Exercise requirements
Every entry should be transcribed word for word, so that nothing is missing.

[Stored data]
= Beginning of Section =
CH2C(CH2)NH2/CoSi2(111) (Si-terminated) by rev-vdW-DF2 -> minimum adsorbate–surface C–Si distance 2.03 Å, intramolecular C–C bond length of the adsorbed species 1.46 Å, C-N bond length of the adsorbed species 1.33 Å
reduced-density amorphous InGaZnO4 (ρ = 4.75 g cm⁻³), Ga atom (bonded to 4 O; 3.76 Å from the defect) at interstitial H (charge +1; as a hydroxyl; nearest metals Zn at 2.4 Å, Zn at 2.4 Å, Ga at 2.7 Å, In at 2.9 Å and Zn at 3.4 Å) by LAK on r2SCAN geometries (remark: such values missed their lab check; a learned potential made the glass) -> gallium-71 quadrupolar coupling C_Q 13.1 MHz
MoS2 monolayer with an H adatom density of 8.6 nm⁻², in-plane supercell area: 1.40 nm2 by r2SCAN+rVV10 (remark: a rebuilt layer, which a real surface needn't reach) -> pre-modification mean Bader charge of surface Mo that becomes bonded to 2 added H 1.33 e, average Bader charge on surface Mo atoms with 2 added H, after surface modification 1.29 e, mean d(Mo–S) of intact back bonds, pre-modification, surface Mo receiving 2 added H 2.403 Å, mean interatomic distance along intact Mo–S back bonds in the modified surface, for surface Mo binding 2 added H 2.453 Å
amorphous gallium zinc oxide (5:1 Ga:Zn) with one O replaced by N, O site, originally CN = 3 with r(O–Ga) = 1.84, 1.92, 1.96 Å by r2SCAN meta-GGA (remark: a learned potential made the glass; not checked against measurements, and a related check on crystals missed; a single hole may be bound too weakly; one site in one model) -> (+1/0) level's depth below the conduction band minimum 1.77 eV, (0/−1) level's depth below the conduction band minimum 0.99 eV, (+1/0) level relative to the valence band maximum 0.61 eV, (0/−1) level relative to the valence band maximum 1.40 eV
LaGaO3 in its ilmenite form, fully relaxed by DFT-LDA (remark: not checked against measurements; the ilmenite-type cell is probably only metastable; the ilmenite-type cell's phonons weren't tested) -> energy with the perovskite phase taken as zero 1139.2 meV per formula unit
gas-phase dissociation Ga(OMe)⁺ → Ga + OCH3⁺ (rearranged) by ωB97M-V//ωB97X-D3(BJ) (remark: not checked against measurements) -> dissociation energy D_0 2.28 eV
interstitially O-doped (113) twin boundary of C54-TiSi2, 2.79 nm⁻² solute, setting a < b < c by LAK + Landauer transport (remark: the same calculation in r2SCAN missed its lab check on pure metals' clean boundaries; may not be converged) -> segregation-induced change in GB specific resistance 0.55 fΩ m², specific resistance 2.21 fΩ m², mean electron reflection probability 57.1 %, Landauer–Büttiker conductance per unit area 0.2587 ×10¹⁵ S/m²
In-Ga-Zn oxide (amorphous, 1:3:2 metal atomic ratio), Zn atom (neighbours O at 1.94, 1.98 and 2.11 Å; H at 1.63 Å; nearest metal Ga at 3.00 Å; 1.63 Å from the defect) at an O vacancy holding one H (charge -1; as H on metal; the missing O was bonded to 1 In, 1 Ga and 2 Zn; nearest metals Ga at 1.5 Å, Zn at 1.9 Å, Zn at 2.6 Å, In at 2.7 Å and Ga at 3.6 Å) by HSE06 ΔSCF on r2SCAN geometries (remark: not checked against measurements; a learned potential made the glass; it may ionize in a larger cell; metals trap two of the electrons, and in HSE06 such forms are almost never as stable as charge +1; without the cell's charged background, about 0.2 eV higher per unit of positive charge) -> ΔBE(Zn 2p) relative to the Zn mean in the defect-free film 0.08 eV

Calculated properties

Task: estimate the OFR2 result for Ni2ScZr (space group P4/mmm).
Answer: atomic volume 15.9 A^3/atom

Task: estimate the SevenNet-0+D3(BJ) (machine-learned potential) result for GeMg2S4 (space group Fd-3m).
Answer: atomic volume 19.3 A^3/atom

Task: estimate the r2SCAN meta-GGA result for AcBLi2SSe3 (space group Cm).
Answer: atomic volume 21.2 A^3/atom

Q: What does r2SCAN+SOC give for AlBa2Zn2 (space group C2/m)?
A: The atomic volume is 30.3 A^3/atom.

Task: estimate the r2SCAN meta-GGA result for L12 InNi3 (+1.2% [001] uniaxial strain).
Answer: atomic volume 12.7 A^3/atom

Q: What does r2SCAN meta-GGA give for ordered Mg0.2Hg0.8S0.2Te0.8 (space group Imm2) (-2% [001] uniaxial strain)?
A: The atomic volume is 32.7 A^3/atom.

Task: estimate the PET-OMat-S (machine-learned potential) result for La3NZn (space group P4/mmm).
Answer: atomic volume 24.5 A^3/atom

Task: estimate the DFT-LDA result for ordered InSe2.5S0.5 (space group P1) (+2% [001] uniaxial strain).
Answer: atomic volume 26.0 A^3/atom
= End of Section =
Response box
CH2C(CH2)NH2/CoSi2(111) (Si-terminated) by rev-vdW-DF2 -> minimum adsorbate–surface C–Si distance 2.03 Å, intramolecular C–C bond length of the adsorbed species 1.46 Å, C-N bond length of the adsorbed species 1.33 Å
reduced-density amorphous InGaZnO4 (ρ = 4.75 g cm⁻³), Ga atom (bonded to 4 O; 3.76 Å from the defect) at interstitial H (charge +1; as a hydroxyl; nearest metals Zn at 2.4 Å, Zn at 2.4 Å, Ga at 2.7 Å, In at 2.9 Å and Zn at 3.4 Å) by LAK on r2SCAN geometries (remark: such values missed their lab check; a learned potential made the glass) -> gallium-71 quadrupolar coupling C_Q 13.1 MHz
MoS2 monolayer with an H adatom density of 8.6 nm⁻², in-plane supercell area: 1.40 nm2 by r2SCAN+rVV10 (remark: a rebuilt layer, which a real surface needn't reach) -> pre-modification mean Bader charge of surface Mo that becomes bonded to 2 added H 1.33 e, average Bader charge on surface Mo atoms with 2 added H, after surface modification 1.29 e, mean d(Mo–S) of intact back bonds, pre-modification, surface Mo receiving 2 added H 2.403 Å, mean interatomic distance along intact Mo–S back bonds in the modified surface, for surface Mo binding 2 added H 2.453 Å
amorphous gallium zinc oxide (5:1 Ga:Zn) with one O replaced by N, O site, originally CN = 3 with r(O–Ga) = 1.84, 1.92, 1.96 Å by r2SCAN meta-GGA (remark: a learned potential made the glass; not checked against measurements, and a related check on crystals missed; a single hole may be bound too weakly; one site in one model) -> (+1/0) level's depth below the conduction band minimum 1.77 eV, (0/−1) level's depth below the conduction band minimum 0.99 eV, (+1/0) level relative to the valence band maximum 0.61 eV, (0/−1) level relative to the valence band maximum 1.40 eV
LaGaO3 in its ilmenite form, fully relaxed by DFT-LDA (remark: not checked against measurements; the ilmenite-type cell is probably only metastable; the ilmenite-type cell's phonons weren't tested) -> energy with the perovskite phase taken as zero 1139.2 meV per formula unit
gas-phase dissociation Ga(OMe)⁺ → Ga + OCH3⁺ (rearranged) by ωB97M-V//ωB97X-D3(BJ) (remark: not checked against measurements) -> dissociation energy D_0 2.28 eV
interstitially O-doped (113) twin boundary of C54-TiSi2, 2.79 nm⁻² solute, setting a < b < c by LAK + Landauer transport (remark: the same calculation in r2SCAN missed its lab check on pure metals' clean boundaries; may not be converged) -> segregation-induced change in GB specific resistance 0.55 fΩ m², specific resistance 2.21 fΩ m², mean electron reflection probability 57.1 %, Landauer–Büttiker conductance per unit area 0.2587 ×10¹⁵ S/m²
In-Ga-Zn oxide (amorphous, 1:3:2 metal atomic ratio), Zn atom (neighbours O at 1.94, 1.98 and 2.11 Å; H at 1.63 Å; nearest metal Ga at 3.00 Å; 1.63 Å from the defect) at an O vacancy holding one H (charge -1; as H on metal; the missing O was bonded to 1 In, 1 Ga and 2 Zn; nearest metals Ga at 1.5 Å, Zn at 1.9 Å, Zn at 2.6 Å, In at 2.7 Å and Ga at 3.6 Å) by HSE06 ΔSCF on r2SCAN geometries (remark: not checked against measurements; a learned potential made the glass; it may ionize in a larger cell; metals trap two of the electrons, and in HSE06 such forms are almost never as stable as charge +1; without the cell's charged background, about 0.2 eV higher per unit of positive charge) -> ΔBE(Zn 2p) relative to the Zn mean in the defect-free film 0.08 eV

Calculated properties

Task: estimate the OFR2 result for Ni2ScZr (space group P4/mmm).
Answer: atomic volume 15.9 A^3/atom

Task: estimate the SevenNet-0+D3(BJ) (machine-learned potential) result for GeMg2S4 (space group Fd-3m).
Answer: atomic volume 19.3 A^3/atom

Task: estimate the r2SCAN meta-GGA result for AcBLi2SSe3 (space group Cm).
Answer: atomic volume 21.2 A^3/atom

Q: What does r2SCAN+SOC give for AlBa2Zn2 (space group C2/m)?
A: The atomic volume is 30.3 A^3/atom.

Task: estimate the r2SCAN meta-GGA result for L12 InNi3 (+1.2% [001] uniaxial strain).
Answer: atomic volume 12.7 A^3/atom

Q: What does r2SCAN meta-GGA give for ordered Mg0.2Hg0.8S0.2Te0.8 (space group Imm2) (-2% [001] uniaxial strain)?
A: The atomic volume is 32.7 A^3/atom.

Task: estimate the PET-OMat-S (machine-learned potential) result for La3NZn (space group P4/mmm).
Answer: atomic volume 24.5 A^3/atom

Task: estimate the DFT-LDA result for ordered InSe2.5S0.5 (space group P1) (+2% [001] uniaxial strain).
Answer: atomic volume 26.0 A^3/atom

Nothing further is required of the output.